**Your task**
Nothing but the lines below between the line holding "The V_Bi⁰ defect" and the line holding "The V_Se⁰ defect", inclusive, should appear in the answer, each set down exactly.

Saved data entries
= Beginning of Section =
DFT results

* monoclinic O$_2$Zr (space group P2$_1$/c), interstitial As (As$_{i}$) diffusion, q = +5: DFT (r2SCAN) E$_{mig}$ along [1 0 1] 2.65 eV, migration barrier ΔE$_m$ in all three dimensions (upper limit) 2.91 eV
* GaP, Si migration by the interstitial mechanism, zinc-blende, charge 0: hybrid DFT (HSE06) 3D migration barrier 0.94 eV
* Bi$_2$OSe$_2$ (space group P4/nmm), Bi vacancy hopping, ion charge: 3, path: the easiest: HSE06 on a learned potential's paths activation energy for migration 0.74 eV
* Si, Cu migration by the interstitial mechanism, diamond-cubic, charge +1: RPA+ on HSE06's orbitals 3D migration barrier 0.14 eV
* polar orthorhombic HfO$_2$ (space group Pca2$_1$), interstitial He (He$_{i}$) diffusion, q = 0: DFT (r2SCAN) E$_{mig}$ along [0 0 1] 1.42 eV, upper limit of the migration energy within the (0 1 0) plane 1.47 eV, migration barrier ΔE$_m$ in all three dimensions (upper limit) 1.87 eV
* tetragonal O$_3$SrTi, interstitial B (B$_{i}$) diffusion, q = +3: CCSD(T) embedded in RPA+ (remark: this method missed its lab check) 3D migration barrier 1.91 eV
* hexagonal La$_2$O$_3$, O-vacancy-assisted migration of O-site S, q = 0: DFT (r2SCAN) (remark: At the highest saddle the closed shell isn't the lowest electronic state; In r2SCAN a state with 2 unpaired electrons is lower at the lowest form or the saddle, and no path was calculated in it; this method missed its lab check) activation energy for migration in the (0 0 1) plane 2.98 eV
* bulk 2H-Se$_2$W, interstitial H (H$_{i}$) diffusion, q = +1: hybrid DFT (HSE06) (remark: this method missed its lab check) activation energy for migration in the (0 0 1) plane 1.05 eV
* Ir (space group Fm-3m), Co migration by the vacancy mechanism, fcc, on Ir's site, paired with a vacancy of Ir: DFT (r2SCAN) 3D migration barrier 2.22 eV, energy at the top of the highest solute-atom jump 1.12 eV, diffusion activation energy Q 3.99 eV, energy of vacancy formation 1.58 eV, E$_b$(sol–vac) (attraction positive) -0.20 eV
* wurtzite GaN, interstitial W (W$_{i}$) diffusion, q = +2, unpaired electrons: 2: hybrid DFT (HSE06) (remark: this method missed its lab check) activation energy for migration in the (0 0 1) plane 1.10 eV
* bulk 2H-MoS$_2$ (space group P6$_3$/mmc), S-vacancy-assisted migration of S-site O, q = 0: DFT (r2SCAN) (remark: At the highest saddle the closed shell isn't the lowest electronic state; If the spin changes on the way, to 2 unpaired electrons, the barrier in r2SCAN could be as low as 2.74 eV; If the spin changes on the way, to 2 unpaired electrons, the barrier in HSE06 could be as low as 2.54 eV) (0 0 1) in-plane migration barrier 2.96 eV, energy at the top of the highest solute-atom jump 2.96 eV, migration barrier ΔE$_m$ in all three dimensions (upper limit) 5.79 eV
* TiO2, N migration by the interstitial mechanism, anatase, charge +3: RPA+ on HSE06's orbitals (remark: this method missed its lab check) 3D migration barrier 1.70 eV
* AgB$_4$FO$_6$ (space group C2), Ag vacancy hopping, ion charge: 1, path: the easiest: r2SCAN on a learned potential's paths activation energy for migration 0.71 eV
* ZrRhP (space group Pnma), P migration by the interstitial mechanism, path: the easiest: r2SCAN on a learned potential's paths activation energy for migration 1.64 eV
* wurtzite OZn (space group P6$_3$mc), Zn-vacancy-assisted migration of Zn-site In, q = -1: DFT (r2SCAN) (0 0 1) in-plane migration barrier 1.16 eV, energy at the top of the highest solute-atom jump 0.65 eV, migration barrier ΔE$_m$ in all three dimensions (upper limit) 1.21 eV
* SiC, Ga migration by the vacancy mechanism, 3C, on Si's site, paired with a vacancy of Si, charge -2, unpaired electrons: 3: RPA+ on HSE06's orbitals (remark: The lowest form has the vacancy as far from the guest as the definition allows, so they may repel, and be kept together only by the definition; If the spin changes on the way, to 1 unpaired electrons, the barrier in r2SCAN could be as low as 3.69 eV; If the spin changes on the way, to 1 unpaired electrons, the barrier in HSE06 could be as low as 3.60 eV; HSE06's gap at that k-point is only 0.49 eV in one structure, and the RPA is unsure at small gaps; The program warned of lost_moment; this method missed its lab check) 3D migration barrier 3.86 eV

AsAuC2Mn4 in P-6m2, neutral Mn-site vacancy (site 2 of 2), 32 atoms per supercell / HISS / density of states within about 0.4 eV of the Fermi level 0.344 states/eV per atom / spin polarisation near the Fermi level -6.13 % / net spin moment of the cell 47.58 μB / largest spin moment on one atom 3.449 μB
Cl6Cs2FeLi in Fm-3m / HSE (remark: not the ground state) / magnetic moment 0.5 μB per atom
Y2Ni2Ga in Immm, (010) surface, 10.6 Å film / r2SCAN+rVV10 / work function 3.8 eV
tetragonal N3Nb4, B-for-N substitution (site 2 of 2), on 1 of 15 sublattice sites / r²SCAN / density of states within about 0.4 eV of the Fermi level 0.407 states/eV per atom
SnVPtS6 in Cm / PET-OMat-S (machine-learned potential) (remark: doubtful: it includes the strain energy of another functional's geometry) / formation energy -0.5 eV per atom
Fe5Ge3 in P63/mcm, Ni-for-Fe substitution (8-fold site), on 1 of 20 sublattice sites / HSE / substitution energy -0.5 eV
CuSb2U in P4/nmm / rMS-RPBEl / magnetic moment 0.6 μB per atom
VIr3In2 in P4/mmm, (101) surface, 8.4 Å film / GGA-PBEsol / surface energy 2.1 J/m²
GdPt2Si2 in P4/nmm, (100) facet, film thickness 8.3 Å / GGA-PBEsol / density of states within about 0.2 eV of the Fermi level 0.443 states/eV per atom / spin polarisation near the Fermi level -20.19 % / largest spin moment on one atom 6.971 μB
Ba2GeO2Te2 in P21/m, (010) facet, film thickness 15.9 Å / r²SCAN / surface energy 0.3 J/m²
I3InMn in C2/m, (110) facet, film thickness 8.5 Å / PBEsol+DMFT (remark: not the ground state) / calculated band gap 3.1 eV
CrRh2, slab cut parallel to the (10-10) plane, ~12 Å thick, outermost Rh replaced by Pd / r²SCAN / density of states within about 0.2 eV of the Fermi level 1.011 states/eV per atom / spin polarisation near the Fermi level 49.19 % / largest spin moment on one atom 3.452 μB
InNa3O8P2 in C2/m, N-for-O substitution (site 3 of 3), on 1 of 24 sublattice sites / GGA-PBEsol / calculated gap between filled and empty levels 0.676 eV
Mo10NbTa3Ti2 in Pmmm / MACE-MPA-0 (machine-learned potential) / volume 16 Å³ per atom
Ge9Si in Cm, Ga substituting for Ge (site 4 of 9), 1 in 45 / HSE / calculated widest gap near the Fermi level 0.784 eV / calculated gap between filled and empty levels 0.000 eV
pyrite palladium pernitride in Pa-3, (001) facet, film thickness 9.7 Å / HISS / calculated smallest direct gap 0.715 eV
RuSbAs in P21/c / r²SCAN / formation energy -0.4 eV per atom
FeIrTi2 in P4/mmm, (110) facet, film thickness 4.2 Å / GGA-PBEsol / surface energy 2.3 J/m²
AgAl2SiSr in Imm2, (010) facet, film thickness 4.4 Å / r²SCAN / density of states within about 0.2 eV of the Fermi level 0.230 states/eV per atom
N5ScZr4 in I4/m / HSE / calculated band gap 0.0 eV
MoV5 in P-3m1 / GGA-PBEsol / density of states within about 0.4 eV of the Fermi level 1.378 states/eV per atom
Cu2GeS2Se in Imm2, (010) facet, film thickness 5.6 Å / r2SCAN+D3(BJ) / ionization energy 5.0 eV
In2Pt5 in Cccm, (110) facet, film thickness 11.9 Å / r²SCAN / work function 4.8 eV
Cu3Se2Te2V in Cmm2, P-for-Te substitution, on 1 of 8 sublattice sites / vdW-DF2 (remark: doubtful: it includes the strain energy of another functional's geometry) / substitution energy 0.4 eV
Mo4Ge3Si5 in P4mm / HSE / density of states within about 0.4 eV of the Fermi level 0.074 states/eV per atom
Pd2Pt6Ru in Immm / PET-OMat-S (machine-learned potential) / bulk modulus 221 GPa
Al4Ni3Ru in P4/mmm, (110) facet, film thickness 8.3 Å / r2SCAN+rVV10 / work function 4.9 eV
Pd8Pt2Rh in C2/m / PET-MAD-S 1.6 (machine-learned potential) / formation energy 0.0 eV per atom
N3TaZr in Pnma, (001) facet, film thickness 12.0 Å / r²SCAN / ionization energy 5.2 eV
NiPdSrZn in R3m, neutral Pd-on-Ni antisite defect, 32-atom cell, μ_i = μ_i(pure element) / r²SCAN / formation energy -0.9 eV
Cd3S5Zn2 in C2, (100) facet, film thickness 4.5 Å / r2SCAN+D4 (remark: doubtful: it includes the strain energy of another functional's geometry) / surface energy 0.8 J/m²
BeMgP4Sn2 in I-4 / mBEEF / formation energy -0.3 eV per atom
First-principles data

The In_Sn defect (site 1 of 3) in hexagonal CaNb₆Sn₆ (space group P6/mmm, no. 191) (site fraction 1/12) was studied in HSE06 hybrid DFT, where its mean density of states in a window of roughly ±0.4 eV centred on EF equals 0.423 states/eV per atom.
Within rVV10, the V_Fe⁰ defect in monoclinic FeOBr (space group P2/c, no. 13) (supercell size: 24 atoms) is found to have a calculated HOMO-LUMO gap of 0.000 eV.
The Mgᵢ⁰ defect in rhombohedral Mg₂VIn₃S₈ (space group R-3m, no. 166) (28-atom supercell, elemental reference states) was studied in r2SCAN meta-GGA, where its E_form equals -1.71 eV.
A neutral Rh vacancy (next to 3 Ga, 4 La and 3 Rh) in La3Rh4Ga2 (space group C2/m) (27-atom cell) was studied in r²SCAN+SOC, where its mean density of states in a window of roughly ±0.4 eV centred on EF equals 0.619 states/eV per atom.
Within r2SCAN meta-GGA, the Na_Ca defect in cubic Ca₆Sn₂NS (space group Fm-3m, no. 225) (site fraction 1/18) is found to have a mean density of states in a window of roughly ±0.4 eV centred on EF of 0.502 states/eV per atom.
Within HSE06 hybrid DFT, tetragonal Ag₇Cu₃(101) surface (space group P4/mmm, no. 123) (d_slab = 8.4 Å) (remark: doubtful: it includes the strain energy of another functional's geometry) is found to have a surface energy γ of 1.05 J m-2.
The (100) surface of Ba3Sn2 (space group P43212) (13.1 Å film) was studied in PBEsol+D3(BJ), where its work function Φ equals 2.67 eV.
orthorhombic RhPtPd₂Ga₂(110) surface (space group Pmc2₁, no. 26) (d_slab = 3.6 Å) was studied in r2SCAN meta-GGA, where its work function Φ equals 4.84 eV.
The Be_Al defect in cubic MnAl (space group Pm-3m, no. 221) (site fraction 1/16) was studied in HSE06 hybrid DFT, where its mean density of states in a window of roughly ±0.4 eV centred on EF equals 0.306 states/eV per atom, its spin polarization around the Fermi energy equals -49.34 %, its M_tot per cell equals 59.45 μ_B and its maximum spin magnetic moment on a single atom equals 3.944 μ_B.
orthorhombic TiV₅W₆(001) surface (space group Immm, no. 71) (d_slab = 19.5 Å) was studied in optB88-vdW (remark: doubtful: it includes the strain energy of another functional's geometry), where its surface energy γ equals 3.09 J m-2.
The Ca_Y defect (next to 3 As and 3 Bi) in triclinic Y₆As₂SbBi₃ (space group P-1, no. 2) (site fraction 1/18) was studied in r²SCAN+SOC, where its mean density of states in a window of roughly ±0.4 eV centred on EF equals 0.172 states/eV per atom.
Within TM, a thin (100)-oriented layer of ZrPd₂Zn₂ (approximately 11 Å thick, indexed in the unit cell of the ordered structure) is found to have a mean density of states in a window of roughly ±0.2 eV centred on EF of 0.699 states/eV per atom.
Ti2Cu3Al (space group Cmmm) was studied in EAM (force field) (remark: doubtful: it relaxed to a cell whose proportions differ from the given one's by over 8%), where its V/N equals 14.7 Å3/atom.
The V_Bi⁰ defect (next to 2 Se and 4 Te) in a sheet of Bi₄Sb₂SeTe₈ (supercell size: 30 atoms) was studied in r²SCAN+D3(BJ)-ATM (remark: doubtful: the cell, or its vacuum, may be too small for this result), where its calculated largest gap near EF equals 1.032 eV.
The V_Se⁰ defect (site 1 of 2) in rhombohedral Cr₄BiSe₈ (space group R-3m, no. 166) (supercell size: 26 atoms) was studied in HSE06 hybrid DFT, where its M_tot per cell equals 24.01 μ_B and its maximum spin magnetic moment on a single atom equals 3.269 μ_B.
Within mBEEF, Sn substituting for Al in GaAlNAs (space group Pmn21) (1 in 8) is found to have a mean density of states in a window of roughly ±0.4 eV centred on EF of 0.118 states/eV per atom.
Mg substituting for Be in BeCdSn2As4 (space group I-42m) (1 in 5) was studied in HSE06 hybrid DFT (remark: doubtful: it includes the strain energy of another functional's geometry), where its substitution energy E_sub equals -0.26 eV.
tetragonal TiNbRu₂(110) surface (space group P4/mmm, no. 123) (d_slab = 10.8 Å) was studied in r2SCAN meta-GGA, where its work function Φ equals 4.45 eV.
Within PET-OMAD-S+D3(BJ) (machine-learned potential), monoclinic Ga₈Te₃Se₅ (space group Cm, no. 8) is found to have a G_Hill of 21.63 GPa, a VRH Young's modulus of 54.18 GPa and a Poisson's ratio from the Hill-averaged bulk and shear moduli of 0.253.
Within r2SCAN meta-GGA, tetragonal In₄GaP₅ (space group I-4, no. 82) is found to have an enthalpy of formation of -0.40 eV/atom.
hexagonal Nb₂V₃Al (space group P6₃/mmc, no. 194) was studied in EV93, where its mean density of states in a window of roughly ±0.4 eV centred on EF equals 1.095 states/eV per atom.
Within GGA-PBEsol, tetragonal Zn₃SnSe₄ (space group I-42m, no. 121) is found to have a lattice parameter a of 5.934 angstrom, a c of 11.62 angstrom, a ρ of 5.117 g/cc, an avg. NN distance rNN of 2.507 angstrom and an average distance d_avg from Zn to the 4 nearest atoms of 2.469 angstrom.
Within HSE06 hybrid DFT, Pt2CuAl (space group I4/mmm) is found to have a mean density of states in a window of roughly ±0.4 eV centred on EF of 0.198 states/eV per atom.
Within r2SCAN meta-GGA, BaMnIn3 (space group Pm-3m) is found to have a V/N of 27.9 Å3/atom.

DFT results

Calculations on gaseous TiO(OH) (name: hydroxooxotitanium) with B2GP-PLYP-D3(BJ)//ωB97X-D3(BJ) (remark: not checked against measurements) yield a VIE of 7.38 eV, an adiabatic ionisation energy of 6.86 eV and an EA_vert of 0.96 eV.

With PBEsol on HSE06 geometries, we obtain for interstitial O in bixbyite In2O3 in Ia-3 (charge +1, spin 1/2, about C1 symmetry, nucleus: In with 6 O at 2.16 to 2.23 Å, 4.69 Å from the atom with the most spin) an e²Qq/h of ¹¹⁵In of 143 MHz and an atomic spin population (Voronoi partitioning) of 0.001 electrons.

Calculations on manganese grain boundary diffusion in fcc copper at the Σ9 (221)[1-10] symmetric tilt GB with DFT (r2SCAN) (remark: this method missed its lab check) yield an E_seg relative to the most stable bulk Cu site (negative = bound) of -0.11 eV.

With LAK on r2SCAN geometries, we obtain for an O atom (bonded to 1 In, 1 Ga and 2 Zn; 2.72 Å from the defect) at an O vacancy holding two H (charge +2; as one H on metal and a hydroxyl; the missing O was bonded to 1 In and 2 Ga; nearest metals Ga at 1.9 Å, Ga at 2.1 Å, In at 2.3 Å, Zn at 2.9 Å and Zn at 3.1 Å) in amorphous form of InGaZnO4 (remark: such values missed their lab check; a learned potential made the glass; includes a lasting rearrangement of the glass) a ¹⁷O C_Q of -2.29 MHz.

With hybrid DFT (HSE06), we obtain for a N_{i} center in alpha-quartz SiO2 in P3_221 (charge -2, spin 1/2, about C1 symmetry, nucleus: N with 2 Si at 1.73 to 1.76 Å, part of the defect and with the most spin) (remark: this charge is never the stable one) a principal component of A(¹⁴N) with the smallest absolute value of -16.1 MHz, a principal component of A(¹⁴N) with the second-largest magnitude of -17.2 MHz, a ¹⁴N HFC tensor principal value of greatest magnitude of 87.5 MHz and a core-polarization correction to the ¹⁴N Fermi-contact hyperfine coupling of -35.0 MHz.

Calculations on the initial uptake of HfCl4 after the inhibitor acetylacetone (enol) (100 Pa; a layer with a one-molecule gap in each cell wherever it stays) on bare Co(0001) versus amorphous SiO2 with 4.1 OH per nm² (precursor at 10 Pa) with transition-state theory on rev-vdW-DF2//r2SCAN+rVV10 (no better than guessing on published processes) (remark: this method missed its lab check on sticking probabilities; first steps on ideal surfaces, not a film's selectivity; one patch of a glass that a learned potential made; the limits are for a further step that takes 1 s or no time; the slab has a lower form; this approach missed its lab check on selectivity; uptake on Co(0001) may be too high) yield a lower limit of log_10[R_uptake(Co(0001))/R_uptake(SiO2)] at 350 °C of -1.5 and a log10(uptake rate on Co(0001) / uptake rate on SiO2) at 350 °C, upper limit of 1.0.

Calculations on an O atom (bonded to 2 In, 1 Ga and 1 Zn; 2.78 Å from the defect) at interstitial H (charge -1; as H on metal; nearest metals In at 1.9 Å, In at 2.1 Å, Ga at 2.2 Å, Zn at 3.0 Å and Zn at 3.1 Å) in amorphous In-Ga-Zn-O (In:Ga:Zn = 5:1:3) with LAK on r2SCAN geometries (remark: such values missed their lab check; a learned potential made the glass; usually not the lowest form at this charge) yield a ¹⁷O C_Q of 2.12 MHz.

With B2GP-PLYP-D3(BJ)//ωB97X-D3(BJ), we obtain for gaseous Fe(C4H6)(CO)⁻ (quartet, anion of: (butadiene)(carbonyl)iron) (remark: the doublet is spin-contaminated, so the true gap may differ much; spin-contaminated) a doublet-state electronic energy with respect to the quartet state of 0.21 eV.

Calculations on the reaction Ge2H6(g) + H* → GeH3* + GeH4(g) (exchange with a surface group; the molecule's Ge atom gives one of its own H atoms to the leaving group, and takes the surface's) at a surface Ge atom on H-covered Ge(001)-2×1 (periodic surface cell, 2.56 nm²) with ωB97M-V//r2SCAN+rVV10 with a CCSD(T) cluster correction (remark: not checked against measurements) yield a pre-reaction adsorption energy, negative when bound of -0.51 eV, a net reaction energy including product desorption, from separated reactants to separated products of -0.33 eV, a ΔE_rxn from the separated reactants to the adsorbed products, prior to desorption of -0.62 eV and a desorption energy of the volatile product of 0.30 eV.

With r2SCAN+rVV10, we obtain for wurtzite Al0.67Sc0.33N co-doped with Ti on 8.33% of cation sites and C on 8.33% of anion sites (relaxed lattice parameters and positions (zero stress), one Al28Sc16Ti4C4N44 SQS, no configurational averaging) (remark: this method missed its lab check) a k_t² of 24.8 %.

With transition-state theory on PBEsol with r2SCAN+rVV10's prefactor, we obtain for an isolated Cu adatom on Au(111) (remark: the same calculation in r2SCAN+rVV10 missed its lab check on barriers; only a scale, as the barrier is under 3 kT) an adatom hop rate per path along the easy diffusion direction at 400 °C of 2.5e+11 s⁻¹.

Calculations on polar orthorhombic (Pca21) ZrO2 with Al on 12.5% of the cation sites and F on 6.25% of the anion sites (zero stress, single Zr28Al4O60F4 SQS, lowest-energy unconstrained switching path found, 32 f.u. reversed) with r2SCAN+rVV10 (remark: not checked against measurements; the polar phase is strongly distorted; a more distorted form of the stress-free polar phase is lower) yield a ferroelectric switching barrier of 30.0 meV per formula unit.

Calculations on single Mn atom on unsupported 1H-phase MoSe2 monolayer with a Mo vacancy and three of the Se atoms bonded to it also missing, cut from the upper face with rev-vdW-DF2 on r2SCAN+rVV10 geometries (remark: the same calculation in r2SCAN+rVV10 missed its lab check) yield an E_sheet + E_free atom − E_sheet+atom at the most stable site of 4.16 eV and a most favorable site energy, adatom on the perfect sheet as reference of -3.54 eV.

Calculations on Mo(CO)6 adsorbed on a full inhibitor layer of ethanethiol (bound by EtSH → C2H5S* + ½ H2; 5.9 per nm²) on bare Mo(110) surface (simulation cell cross-section 1.54 nm²) with transition-state theory on r2SCAN+rVV10 (remark: not checked against measurements; with estimated vibrations) yield a log10 of the first-order rate constant for molecular desorption in s⁻¹ at 150 °C of 12.3.

Calculations on indium interstitial in amorphous SiO2 (q = +2, EF = Eg/2 above the VBM, average of the lowest-energy sites of all cells) with DD-PBE0 on r2SCAN geometries (remark: not checked against measurements; a learned potential made the glass) yield a formation energy with μ_In set to the energy of an isolated In atom of 0.32 eV.

With ωB97X-D3(BJ), we obtain for gaseous HfCp2H⁻ (triplet, anion of: bis(cyclopentadienyl)hydridohafnium) (remark: a ground state's spin is unsure; more diffuse functions might bind the anion more) a zero-point energy of 4.664 eV.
= End of Section =
**Response to the task**
The V_Bi⁰ defect (next to 2 Se and 4 Te) in a sheet of Bi₄Sb₂SeTe₈ (supercell size: 30 atoms) was studied in r²SCAN+D3(BJ)-ATM (remark: doubtful: the cell, or its vacuum, may be too small for this result), where its calculated largest gap near EF equals 1.032 eV.
The V_Se⁰ defect (site 1 of 2) in rhombohedral Cr₄BiSe₈ (space group R-3m, no. 166) (supercell size: 26 atoms) was studied in HSE06 hybrid DFT, where its M_tot per cell equals 24.01 μ_B and its maximum spin magnetic moment on a single atom equals 3.269 μ_B.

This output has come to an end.